Can you print every record below exactly as written?

INFORMATION SHOWN »
****************************************

W 0.94 3.409 33.931
W 3.682 3.409 33.931
W -0.899 5.936 33.931
W 1.842 5.936 33.931
W 0.003 8.463 33.931
W 2.745 8.463 33.931
W -1.836 10.99 33.931
W 0.906 10.99 33.931
W -0.934 13.517 33.931
W 1.808 13.517 33.931

The stack (Mo77O36W60), relaxed in r2SCAN under constraints:
173
Lattice="5.4838 0 0 -2.8107 15.1614 0 0 0 41" pbc="T T F"
Mo 1.822 1.263 6.5
Mo 4.564 1.263 6.5
Mo -0.017 3.79 6.5
Mo 2.725 3.79 6.5
Mo 0.885 6.317 6.5
Mo 3.627 6.317 6.5
Mo -0.954 8.844 6.5
Mo 1.788 8.844 6.5
Mo -0.052 11.371 6.5
Mo 2.69 11.371 6.5
Mo -1.891 13.898 6.5
Mo 0.851 13.898 6.5
Mo 0 0 8.74
Mo 2.742 0 8.74
Mo 0.902 2.527 8.74
Mo 3.644 2.527 8.74
Mo -0.937 5.054 8.74
Mo 1.805 5.054 8.74
Mo -0.034 7.581 8.74
Mo 2.707 7.581 8.74
Mo -1.874 10.108 8.74
Mo 0.868 10.108 8.74
Mo -0.971 12.635 8.74
Mo 1.771 12.635 8.74
Mo 1.804 1.262 10.959
Mo 4.559 1.259 10.973
Mo -0.026 3.794 10.981
Mo 2.71 3.775 10.979
Mo 0.891 6.316 10.975
Mo 3.618 6.315 10.985
Mo -0.951 8.837 10.975
Mo 1.804 8.863 10.993
Mo -0.043 11.364 10.979
Mo 2.707 11.39 10.986
Mo -1.89 13.903 10.963
Mo 0.863 13.893 10.957
Mo 0.818 2.49 13.243
Mo 3.55 2.513 13.182
Mo 1.756 5.011 13.25
Mo 4.509 5.046 13.21
Mo 2.708 7.55 13.249
Mo -0.019 7.599 13.194
Mo 0.924 10.136 13.193
Mo -0.905 12.645 13.162
Mo 2.666 15.149 13.199
Mo -0.086 15.151 13.176
Mo -1.834 10.124 13.29
Mo 1.809 12.684 13.282
Mo 4.094 1.046 15.382
Mo 0.815 6.238 15.416
Mo 3.668 6.304 15.429
Mo -0.891 8.786 15.379
Mo 2.925 11.428 15.374
Mo -0.989 13.853 15.429
Mo 1.488 1.322 15.54
Mo -0.327 3.666 15.479
Mo 2.596 3.712 15.505
Mo 1.69 8.808 15.481
Mo 0.072 11.342 15.591
O 1.614 10.571 16.673
O 5.325 0.406 16.85
O 2.306 5.383 16.772
O 3.325 8.035 16.83
O 0.425 13.201 16.769
O 1.031 2.99 16.891
Mo 0.535 15.146 17.648
Mo 3.251 10.012 17.687
Mo 4.693 2.114 17.846
Mo 0.512 4.921 17.858
Mo 1.748 7.096 17.892
Mo -0.915 12.19 17.917
O -1.159 14.175 18.597
O 3.053 1.661 18.748
O 4.474 4.001 18.831
O 1.657 8.899 18.8
O 2.9 11.713 18.758
O 0.178 6.616 18.894
O -1.118 9.163 19.054
O 1.681 4.127 19.192
O 3.1 6.47 19.224
O 0.314 11.525 19.208
O 1.522 14.266 19.172
O 0.443 1.49 19.278
Mo 0.454 9.61 20.124
Mo -2.282 14.735 20.106
Mo 1.853 12.596 20.215
Mo 1.999 2.469 20.272
Mo 3.26 4.62 20.257
Mo -0.974 7.528 20.253
O -1.92 12.965 21.036
O 2.11 0.541 21.102
O 1.932 10.671 21.09
O -0.793 5.636 21.307
O 0.569 8.034 21.339
O 3.556 2.952 21.393
O 0.723 3.183 21.535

****************************************

RESPONSE »
W 0.94 3.409 33.931
W 3.682 3.409 33.931
W -0.899 5.936 33.931
W 1.842 5.936 33.931
W 0.003 8.463 33.931
W 2.745 8.463 33.931
W -1.836 10.99 33.931
W 0.906 10.99 33.931
W -0.934 13.517 33.931
W 1.808 13.517 33.931

The stack (Mo77O36W60), relaxed in r2SCAN under constraints:
173
Lattice="5.4838 0 0 -2.8107 15.1614 0 0 0 41" pbc="T T F"
Mo 1.822 1.263 6.5
Mo 4.564 1.263 6.5
Mo -0.017 3.79 6.5
Mo 2.725 3.79 6.5
Mo 0.885 6.317 6.5
Mo 3.627 6.317 6.5
Mo -0.954 8.844 6.5
Mo 1.788 8.844 6.5
Mo -0.052 11.371 6.5
Mo 2.69 11.371 6.5
Mo -1.891 13.898 6.5
Mo 0.851 13.898 6.5
Mo 0 0 8.74
Mo 2.742 0 8.74
Mo 0.902 2.527 8.74
Mo 3.644 2.527 8.74
Mo -0.937 5.054 8.74
Mo 1.805 5.054 8.74
Mo -0.034 7.581 8.74
Mo 2.707 7.581 8.74
Mo -1.874 10.108 8.74
Mo 0.868 10.108 8.74
Mo -0.971 12.635 8.74
Mo 1.771 12.635 8.74
Mo 1.804 1.262 10.959
Mo 4.559 1.259 10.973
Mo -0.026 3.794 10.981
Mo 2.71 3.775 10.979
Mo 0.891 6.316 10.975
Mo 3.618 6.315 10.985
Mo -0.951 8.837 10.975
Mo 1.804 8.863 10.993
Mo -0.043 11.364 10.979
Mo 2.707 11.39 10.986
Mo -1.89 13.903 10.963
Mo 0.863 13.893 10.957
Mo 0.818 2.49 13.243
Mo 3.55 2.513 13.182
Mo 1.756 5.011 13.25
Mo 4.509 5.046 13.21
Mo 2.708 7.55 13.249
Mo -0.019 7.599 13.194
Mo 0.924 10.136 13.193
Mo -0.905 12.645 13.162
Mo 2.666 15.149 13.199
Mo -0.086 15.151 13.176
Mo -1.834 10.124 13.29
Mo 1.809 12.684 13.282
Mo 4.094 1.046 15.382
Mo 0.815 6.238 15.416
Mo 3.668 6.304 15.429
Mo -0.891 8.786 15.379
Mo 2.925 11.428 15.374
Mo -0.989 13.853 15.429
Mo 1.488 1.322 15.54
Mo -0.327 3.666 15.479
Mo 2.596 3.712 15.505
Mo 1.69 8.808 15.481
Mo 0.072 11.342 15.591
O 1.614 10.571 16.673
O 5.325 0.406 16.85
O 2.306 5.383 16.772
O 3.325 8.035 16.83
O 0.425 13.201 16.769
O 1.031 2.99 16.891
Mo 0.535 15.146 17.648
Mo 3.251 10.012 17.687
Mo 4.693 2.114 17.846
Mo 0.512 4.921 17.858
Mo 1.748 7.096 17.892
Mo -0.915 12.19 17.917
O -1.159 14.175 18.597
O 3.053 1.661 18.748
O 4.474 4.001 18.831
O 1.657 8.899 18.8
O 2.9 11.713 18.758
O 0.178 6.616 18.894
O -1.118 9.163 19.054
O 1.681 4.127 19.192
O 3.1 6.47 19.224
O 0.314 11.525 19.208
O 1.522 14.266 19.172
O 0.443 1.49 19.278
Mo 0.454 9.61 20.124
Mo -2.282 14.735 20.106
Mo 1.853 12.596 20.215
Mo 1.999 2.469 20.272
Mo 3.26 4.62 20.257
Mo -0.974 7.528 20.253
O -1.92 12.965 21.036
O 2.11 0.541 21.102
O 1.932 10.671 21.09
O -0.793 5.636 21.307
O 0.569 8.034 21.339
O 3.556 2.952 21.393
O 0.723 3.183 21.535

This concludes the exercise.